Using the listing below, retype exactly the lines starting at the one with "Ge 7.51 0.32 34.502" and ending at the one with "P 7.547 9.677 48.404", and include both.

BEGIN

Relaxed structures: I-42d ZnGeP2(110) on P21/c Ba2TiO4(10-1)

2 cells of ZnGeP2(110) on 1 of Ba2TiO4(10-1), with [1-10] along [010]; the film is strained by −0.4% and −1.7% in the plane and +0.8% along its normal. The learned potential PET-MAD placed the film on the substrate, for up to three pairs of terminations. DFT then relaxed up to 6 Å on each side of the interface, with the rest of the substrate held and the rest of the film rigid, and the same atoms of each slab alone.

The interface (24 Ba, 24 Ge, 48 O, 48 P, 12 Ti and 24 Zn atoms), relaxed in r2SCAN+rVV10:
180
Lattice="7.6536 0 0 0 10.497 0 0 0 56" pbc="T T F"
O 0.936 0.413 7.611
O 4.827 2.398 7.727
Ba 2.191 2.599 8.089
O 3.703 9.778 8.331
Ba 6.048 0.283 8.555
O 5.271 5.269 8.736
Ti 5.717 3.523 8.812
O 7.555 3.457 8.768
Ti 1.97 10.087 8.825
Ba 3.798 7.308 9.023
Ba 0.019 6.218 9.259
O 1.312 8.497 9.397
O 1.928 0.828 10.191
O 5.297 2.916 10.481
O 2.398 5.77 10.452
O 5.892 7.609 10.517
O 6.219 10.436 11.364
Ba 0.02 2.288 11.652
O 7.563 5.057 11.677
Ba 4.984 5.149 11.824
Ti 5.535 8.811 11.831
Ba 3.81 1.307 12.034
Ti 1.672 5.25 12.021
Ba 1.205 8.904 12.021
O 3.757 8.923 12.036
O 2.439 3.667 12.467
O 2.032 6.476 13.318
O 6.312 8.313 13.416
O 1.341 0.73 13.451
O 5.622 2.567 13.549
O 5.209 5.358 14.49
O 3.91 0.063 14.748
Ba 3.83 7.769 14.809
Ba 6.448 0.152 14.854
Ti 5.966 3.741 14.894
Ti 2.139 0.236 15.016
Ba 2.622 3.825 15.056
Ba 0.004 6.705 15.1
O 0.083 3.913 15.162
O 1.383 9.116 15.419
O 1.795 1.409 16.36
O 5.168 3.247 16.459
O 2.486 6.16 16.494
O 5.859 7.997 16.592
O 6.271 0.291 17.533
O 7.57 5.494 17.79
Ba 7.65 2.702 17.852
Ba 5.032 5.582 17.896
Ti 5.514 9.171 17.936
Ba 3.823 1.638 18.143
Ti 1.687 5.666 18.058
Ba 1.205 9.255 18.099
O 3.744 9.344 18.204
O 2.444 4.049 18.462
O 2.032 6.84 19.403
O 1.341 1.093 19.536
O 6.312 8.677 19.501
O 5.622 2.931 19.634
O 5.168 5.739 20.616
O 3.892 0.429 20.844
Ba 6.428 0.546 20.91
Ti 6.007 4.132 20.948
Ba 3.91 8.113 20.891
Ti 2.113 0.471 21.077
Ba 2.637 4.289 21.103
O 0.101 4.46 21.073
Ba 0.042 7.132 21.17
O 1.55 9.247 21.227
O 1.614 1.214 22.639
O 5.354 3.62 22.555
O 2.304 6.646 23.027
O 5.889 8.415 22.974
O 5.949 0.707 23.329
O 2.053 3.937 23.46
Ba 5.382 5.97 23.894
Ba 3.781 2.137 24.091
Ba 7.553 2.678 24.063
Ba 1.75 9.172 24.142
Ti 5.724 9.714 24.275
Ti 1.887 5.459 24.371
O 0.073 5.267 24.72
O 4.031 9.96 24.899
O 3.543 4.913 25.326
O 7.252 9.811 25.402
P 1.844 7.136 26.617
P 1.729 1.569 26.666
P 5.643 1.838 26.668
P 5.572 7.084 26.748
Zn 7.581 5.822 26.813
Zn 3.831 0.361 26.882
Ge 7.357 0.38 26.917
Ge 3.633 5.783 26.943
Ge 1.777 2.92 28.607
P 7.534 4.28 28.621
Zn 5.61 2.953 28.689
P 3.673 4.256 28.674
Zn 1.741 8.196 28.7
P 3.692 9.491 28.744
Ge 5.61 8.203 28.76
P 7.492 9.52 28.763
Ge 3.681 0.338 30.637
P 1.789 1.672 30.584
P 5.584 1.661 30.644
Zn 3.669 5.548 30.631
Ge 7.527 5.54 30.603
P 5.613 6.848 30.633
P 1.756 6.884 30.642
Zn 7.517 0.359 30.672
P 7.496 4.262 32.548
P 3.669 9.511 32.548
Zn 1.772 2.943 32.567
Ge 5.596 2.943 32.564
P 3.7 4.265 32.584
Ge 1.769 8.191 32.564
Zn 5.598 8.192 32.567
P 7.527 9.514 32.584
Zn 3.686 0.318 34.501
Ge 7.51 0.32 34.502
P 1.756 1.637 34.52
P 5.614 1.641 34.484
Ge 3.683 5.568 34.502
Zn 7.513 5.567 34.501
P 1.787 6.89 34.484
P 5.583 6.886 34.52
Ge 1.769 2.943 36.435
Zn 5.598 2.943 36.439
P 3.669 4.262 36.42
Zn 1.772 8.192 36.439
Ge 5.596 8.191 36.435
P 7.496 9.511 36.42
P 7.527 4.265 36.455
P 3.7 9.514 36.455
Ge 3.683 0.32 38.373
Zn 7.513 0.318 38.373
P 1.787 1.641 38.356
P 5.583 1.637 38.391
Zn 3.686 5.567 38.373
Ge 7.51 5.568 38.373
P 1.756 6.886 38.391
P 5.614 6.89 38.356
Zn 1.772 2.943 40.31
Ge 5.596 2.943 40.307
P 3.7 4.265 40.327
P 7.496 4.262 40.291
Ge 1.769 8.191 40.307
Zn 5.598 8.192 40.31
P 3.669 9.511 40.291
P 7.527 9.514 40.327
Zn 3.686 0.318 42.244
Ge 7.51 0.32 42.245
P 5.614 1.641 42.227
Ge 3.683 5.568 42.245
Zn 7.513 5.567 42.244
P 1.787 6.89 42.227
P 1.756 1.637 42.262
P 5.583 6.886 42.262
Ge 1.758 2.946 44.168
Zn 5.606 2.956 44.163
P 3.664 4.272 44.185
P 7.527 4.288 44.196
Zn 1.78 8.204 44.163
Ge 5.585 8.195 44.168
P 3.7 9.537 44.196
P 7.491 9.521 44.185
Ge 3.699 0.35 46.14
P 1.769 1.635 46.076
P 5.621 1.644 46.134
Ge 7.526 5.599 46.14
P 1.795 6.892 46.134
P 5.596 6.884 46.076
Zn 7.519 0.257 46.241
Zn 3.692 5.505 46.241
Zn 1.846 3.298 47.687
Ge 5.5 3.343 47.674
Zn 5.673 8.546 47.687
Ge 1.673 8.592 47.674
P 7.468 4.434 48.154
P 3.642 9.683 48.154
P 3.72 4.428 48.404
P 7.547 9.677 48.404

The strained slab of I-42d ZnGeP2(110) alone (24 Ge, 48 P and 24 Zn atoms), relaxed in r2SCAN+rVV10:
96
Lattice="7.6536 0 0 0 10.497 0 0 0 35.84" pbc="T T F"
P 5.619 1.802 6.915
P 1.792 7.051 6.915
P 1.714 1.804 7.161
P 5.54 7.053 7.162
Zn 3.74 0.686 7.655
Ge 7.394 0.719 7.663
Zn 7.567 5.934 7.655
Ge 3.567 5.968 7.663
Zn 5.62 2.865 9.088
Zn 1.793 8.114 9.089
Ge 1.779 2.963 9.175
P 3.713 4.252 9.18
P 7.505 4.252 9.242
Ge 5.606 8.212 9.175
P 3.679 9.501 9.242
P 7.54 9.501 9.18
P 5.574 1.632 11.134
P 1.786 1.659 11.12
P 1.747 6.881 11.134
P 5.612 6.907 11.12
Ge 3.667 0.312 11.16
Zn 7.525 0.322 11.162
Zn 3.698 5.57 11.161
Ge 7.494 5.56 11.16
Zn 1.766 2.931 13.083
Ge 5.591 2.93 13.08
P 7.491 4.25 13.064
P 3.695 4.253 13.1
Ge 1.764 8.179 13.08
Zn 5.593 8.179 13.083
P 3.664 9.498 13.064
P 7.522 9.501 13.1
Zn 3.681 0.306 15.017
Ge 7.505 0.307 15.018
P 1.751 1.625 15.036
P 5.609 1.629 15
Ge 3.678 5.556 15.018
Zn 7.508 5.554 15.017
P 1.782 6.878 15
P 5.578 6.873 15.036
P 3.664 4.25 16.936
P 7.491 9.498 16.936
Ge 1.764 2.93 16.951
Zn 5.593 2.931 16.954
P 7.522 4.253 16.971
Zn 1.766 8.179 16.954
Ge 5.591 8.179 16.951
P 3.695 9.501 16.971
Ge 3.678 0.307 18.889
Zn 7.508 0.306 18.888
P 1.782 1.629 18.871
P 5.578 1.625 18.907
Zn 3.681 5.554 18.888
Ge 7.505 5.556 18.889
P 1.751 6.873 18.907
P 5.609 6.878 18.871
Zn 1.766 2.931 20.826
Ge 5.591 2.93 20.822
P 7.491 4.25 20.807
P 3.695 4.253 20.842
Ge 1.764 8.179 20.822
Zn 5.593 8.179 20.826
P 3.664 9.498 20.807
P 7.522 9.501 20.842
P 5.609 1.629 22.743
P 1.782 6.878 22.743
Zn 3.681 0.306 22.76
Ge 7.505 0.307 22.76
P 1.751 1.625 22.778
Ge 3.678 5.556 22.76
Zn 7.508 5.554 22.76
P 5.578 6.873 22.778
Ge 1.753 2.934 24.683
Zn 5.601 2.943 24.678
P 3.659 4.26 24.701
P 7.522 4.276 24.712
Zn 1.775 8.192 24.678
Ge 5.58 8.183 24.683
P 3.695 9.525 24.712
P 7.486 9.509 24.701
P 1.764 1.623 26.592
P 5.616 1.631 26.65
P 1.79 6.88 26.65
P 5.59 6.871 26.592
Ge 3.694 0.338 26.656
Ge 7.521 5.587 26.656
Zn 7.514 0.244 26.757
Zn 3.687 5.493 26.757
Zn 1.841 3.285 28.203
Ge 5.495 3.331 28.19
Zn 5.668 8.534 28.203
Ge 1.668 8.579 28.19
P 7.463 4.422 28.669
P 3.637 9.671 28.669
P 3.715 4.416 28.919
P 7.542 9.665 28.919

END

● **Reply**
Ge 7.51 0.32 34.502
P 1.756 1.637 34.52
P 5.614 1.641 34.484
Ge 3.683 5.568 34.502
Zn 7.513 5.567 34.501
P 1.787 6.89 34.484
P 5.583 6.886 34.52
Ge 1.769 2.943 36.435
Zn 5.598 2.943 36.439
P 3.669 4.262 36.42
Zn 1.772 8.192 36.439
Ge 5.596 8.191 36.435
P 7.496 9.511 36.42
P 7.527 4.265 36.455
P 3.7 9.514 36.455
Ge 3.683 0.32 38.373
Zn 7.513 0.318 38.373
P 1.787 1.641 38.356
P 5.583 1.637 38.391
Zn 3.686 5.567 38.373
Ge 7.51 5.568 38.373
P 1.756 6.886 38.391
P 5.614 6.89 38.356
Zn 1.772 2.943 40.31
Ge 5.596 2.943 40.307
P 3.7 4.265 40.327
P 7.496 4.262 40.291
Ge 1.769 8.191 40.307
Zn 5.598 8.192 40.31
P 3.669 9.511 40.291
P 7.527 9.514 40.327
Zn 3.686 0.318 42.244
Ge 7.51 0.32 42.245
P 5.614 1.641 42.227
Ge 3.683 5.568 42.245
Zn 7.513 5.567 42.244
P 1.787 6.89 42.227
P 1.756 1.637 42.262
P 5.583 6.886 42.262
Ge 1.758 2.946 44.168
Zn 5.606 2.956 44.163
P 3.664 4.272 44.185
P 7.527 4.288 44.196
Zn 1.78 8.204 44.163
Ge 5.585 8.195 44.168
P 3.7 9.537 44.196
P 7.491 9.521 44.185
Ge 3.699 0.35 46.14
P 1.769 1.635 46.076
P 5.621 1.644 46.134
Ge 7.526 5.599 46.14
P 1.795 6.892 46.134
P 5.596 6.884 46.076
Zn 7.519 0.257 46.241
Zn 3.692 5.505 46.241
Zn 1.846 3.298 47.687
Ge 5.5 3.343 47.674
Zn 5.673 8.546 47.687
Ge 1.673 8.592 47.674
P 7.468 4.434 48.154
P 3.642 9.683 48.154
P 3.72 4.428 48.404
P 7.547 9.677 48.404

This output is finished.